▸ Work item: Output must match the data below exactly from its first line through the line that contains "μB/atom | - |", with no other line.

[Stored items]
· · · · · · ·
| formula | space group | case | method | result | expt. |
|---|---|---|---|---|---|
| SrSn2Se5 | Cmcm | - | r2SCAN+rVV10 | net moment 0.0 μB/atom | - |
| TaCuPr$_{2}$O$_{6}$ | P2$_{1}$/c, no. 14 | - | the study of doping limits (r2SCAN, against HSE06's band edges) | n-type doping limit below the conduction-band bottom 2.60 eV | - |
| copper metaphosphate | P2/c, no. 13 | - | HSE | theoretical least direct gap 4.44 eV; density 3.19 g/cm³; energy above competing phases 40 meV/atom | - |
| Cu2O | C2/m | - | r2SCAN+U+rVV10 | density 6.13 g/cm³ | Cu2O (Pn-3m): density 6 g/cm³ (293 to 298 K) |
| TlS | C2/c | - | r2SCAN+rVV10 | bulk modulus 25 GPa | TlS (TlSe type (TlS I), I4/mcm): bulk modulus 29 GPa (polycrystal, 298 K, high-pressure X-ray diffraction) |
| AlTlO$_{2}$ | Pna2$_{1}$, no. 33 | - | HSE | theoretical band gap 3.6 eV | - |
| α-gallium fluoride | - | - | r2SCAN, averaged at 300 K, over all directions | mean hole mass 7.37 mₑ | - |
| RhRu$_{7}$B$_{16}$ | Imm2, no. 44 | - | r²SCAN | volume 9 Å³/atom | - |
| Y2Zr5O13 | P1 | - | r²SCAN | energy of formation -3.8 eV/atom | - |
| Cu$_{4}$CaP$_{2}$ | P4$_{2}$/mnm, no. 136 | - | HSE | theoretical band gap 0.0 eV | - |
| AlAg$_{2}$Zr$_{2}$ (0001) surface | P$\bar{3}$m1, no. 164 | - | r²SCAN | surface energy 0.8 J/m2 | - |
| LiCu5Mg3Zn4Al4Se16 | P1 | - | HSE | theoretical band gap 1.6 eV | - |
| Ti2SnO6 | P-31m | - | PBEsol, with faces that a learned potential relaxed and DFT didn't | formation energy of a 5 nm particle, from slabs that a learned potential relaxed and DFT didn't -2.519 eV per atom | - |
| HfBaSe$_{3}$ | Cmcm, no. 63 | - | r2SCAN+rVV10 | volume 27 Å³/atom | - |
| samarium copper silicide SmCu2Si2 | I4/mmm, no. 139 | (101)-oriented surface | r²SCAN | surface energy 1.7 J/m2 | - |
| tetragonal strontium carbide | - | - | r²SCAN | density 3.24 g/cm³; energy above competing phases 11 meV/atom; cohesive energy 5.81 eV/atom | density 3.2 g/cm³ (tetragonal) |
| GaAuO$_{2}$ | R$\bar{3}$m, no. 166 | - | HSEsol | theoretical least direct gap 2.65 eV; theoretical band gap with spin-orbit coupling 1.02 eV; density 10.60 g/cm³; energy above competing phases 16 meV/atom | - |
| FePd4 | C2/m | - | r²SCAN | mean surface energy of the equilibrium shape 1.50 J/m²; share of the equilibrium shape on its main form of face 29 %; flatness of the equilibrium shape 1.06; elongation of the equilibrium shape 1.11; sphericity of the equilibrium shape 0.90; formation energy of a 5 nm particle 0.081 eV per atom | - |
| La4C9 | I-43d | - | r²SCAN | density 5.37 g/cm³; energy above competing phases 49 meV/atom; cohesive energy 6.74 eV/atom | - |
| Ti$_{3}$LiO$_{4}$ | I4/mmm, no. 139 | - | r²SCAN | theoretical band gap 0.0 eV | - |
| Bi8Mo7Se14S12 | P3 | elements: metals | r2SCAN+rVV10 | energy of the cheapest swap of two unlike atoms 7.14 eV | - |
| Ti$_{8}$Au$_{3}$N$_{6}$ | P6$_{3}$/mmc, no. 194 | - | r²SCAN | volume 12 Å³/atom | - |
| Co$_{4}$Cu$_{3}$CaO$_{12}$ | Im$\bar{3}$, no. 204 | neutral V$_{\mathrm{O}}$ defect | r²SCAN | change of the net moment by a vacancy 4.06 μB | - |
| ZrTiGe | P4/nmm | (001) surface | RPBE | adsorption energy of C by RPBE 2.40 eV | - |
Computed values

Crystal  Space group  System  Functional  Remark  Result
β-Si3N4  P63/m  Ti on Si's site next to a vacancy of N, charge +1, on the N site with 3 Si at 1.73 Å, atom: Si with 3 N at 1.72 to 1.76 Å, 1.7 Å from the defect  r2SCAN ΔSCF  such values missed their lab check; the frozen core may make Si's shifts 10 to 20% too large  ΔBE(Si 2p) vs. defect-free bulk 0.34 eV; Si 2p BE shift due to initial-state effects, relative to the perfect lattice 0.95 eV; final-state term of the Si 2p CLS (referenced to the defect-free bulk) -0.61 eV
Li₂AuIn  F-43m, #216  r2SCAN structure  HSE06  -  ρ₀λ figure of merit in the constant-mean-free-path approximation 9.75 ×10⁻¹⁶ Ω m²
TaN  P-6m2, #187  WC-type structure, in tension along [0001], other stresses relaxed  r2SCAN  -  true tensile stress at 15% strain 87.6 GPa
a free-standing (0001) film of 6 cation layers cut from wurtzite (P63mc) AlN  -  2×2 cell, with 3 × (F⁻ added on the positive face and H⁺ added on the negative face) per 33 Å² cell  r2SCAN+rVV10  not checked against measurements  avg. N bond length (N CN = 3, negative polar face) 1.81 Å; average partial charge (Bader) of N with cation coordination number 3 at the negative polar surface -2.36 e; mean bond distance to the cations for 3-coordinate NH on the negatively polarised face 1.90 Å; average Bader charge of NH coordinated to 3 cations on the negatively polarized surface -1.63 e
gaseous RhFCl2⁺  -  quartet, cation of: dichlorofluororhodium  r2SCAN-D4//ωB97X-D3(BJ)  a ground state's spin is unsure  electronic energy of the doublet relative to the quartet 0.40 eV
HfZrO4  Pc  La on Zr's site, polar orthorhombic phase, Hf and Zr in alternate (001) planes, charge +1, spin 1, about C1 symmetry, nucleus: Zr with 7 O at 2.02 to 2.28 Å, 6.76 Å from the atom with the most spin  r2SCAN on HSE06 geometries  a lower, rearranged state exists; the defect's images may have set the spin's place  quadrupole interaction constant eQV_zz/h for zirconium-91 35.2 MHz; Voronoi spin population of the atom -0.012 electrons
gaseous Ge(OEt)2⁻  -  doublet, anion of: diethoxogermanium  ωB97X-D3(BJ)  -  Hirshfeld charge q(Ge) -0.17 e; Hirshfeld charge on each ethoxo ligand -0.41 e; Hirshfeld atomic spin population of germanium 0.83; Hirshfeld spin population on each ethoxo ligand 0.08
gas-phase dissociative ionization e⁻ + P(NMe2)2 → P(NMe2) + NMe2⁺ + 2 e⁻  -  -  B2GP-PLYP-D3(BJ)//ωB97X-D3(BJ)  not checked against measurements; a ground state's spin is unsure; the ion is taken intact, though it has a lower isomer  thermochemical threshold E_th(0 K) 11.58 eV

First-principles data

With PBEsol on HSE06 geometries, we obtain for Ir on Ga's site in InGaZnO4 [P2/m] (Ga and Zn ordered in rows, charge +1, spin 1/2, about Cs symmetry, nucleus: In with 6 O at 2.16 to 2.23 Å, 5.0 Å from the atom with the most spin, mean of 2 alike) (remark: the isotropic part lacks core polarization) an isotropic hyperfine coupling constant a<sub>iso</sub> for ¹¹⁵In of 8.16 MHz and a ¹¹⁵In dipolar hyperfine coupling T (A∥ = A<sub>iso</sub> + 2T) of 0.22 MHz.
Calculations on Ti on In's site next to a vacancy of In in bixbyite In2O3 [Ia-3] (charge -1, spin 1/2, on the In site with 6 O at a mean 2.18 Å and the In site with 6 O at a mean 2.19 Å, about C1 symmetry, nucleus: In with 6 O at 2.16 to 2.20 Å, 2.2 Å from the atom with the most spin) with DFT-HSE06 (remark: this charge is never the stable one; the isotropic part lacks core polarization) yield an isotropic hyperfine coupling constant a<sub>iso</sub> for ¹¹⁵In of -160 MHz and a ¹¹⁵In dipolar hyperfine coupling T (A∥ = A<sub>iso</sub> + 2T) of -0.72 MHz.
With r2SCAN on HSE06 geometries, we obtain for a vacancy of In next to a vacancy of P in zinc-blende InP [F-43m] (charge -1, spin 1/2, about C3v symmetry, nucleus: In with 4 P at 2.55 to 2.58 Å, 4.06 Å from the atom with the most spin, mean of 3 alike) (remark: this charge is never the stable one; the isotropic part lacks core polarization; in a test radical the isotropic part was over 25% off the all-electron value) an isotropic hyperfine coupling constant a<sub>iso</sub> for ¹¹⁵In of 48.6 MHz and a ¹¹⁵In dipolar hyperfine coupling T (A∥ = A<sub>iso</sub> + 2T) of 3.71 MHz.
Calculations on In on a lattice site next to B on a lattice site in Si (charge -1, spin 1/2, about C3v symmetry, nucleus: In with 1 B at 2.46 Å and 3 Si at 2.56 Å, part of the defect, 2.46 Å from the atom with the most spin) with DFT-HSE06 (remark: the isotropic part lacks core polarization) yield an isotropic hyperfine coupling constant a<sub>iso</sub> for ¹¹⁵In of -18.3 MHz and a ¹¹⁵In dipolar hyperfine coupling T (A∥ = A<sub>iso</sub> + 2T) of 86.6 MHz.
· · · · · · ·
▸ Your solution:
| formula | space group | case | method | result | expt. |
|---|---|---|---|---|---|
| SrSn2Se5 | Cmcm | - | r2SCAN+rVV10 | net moment 0.0 μB/atom | - |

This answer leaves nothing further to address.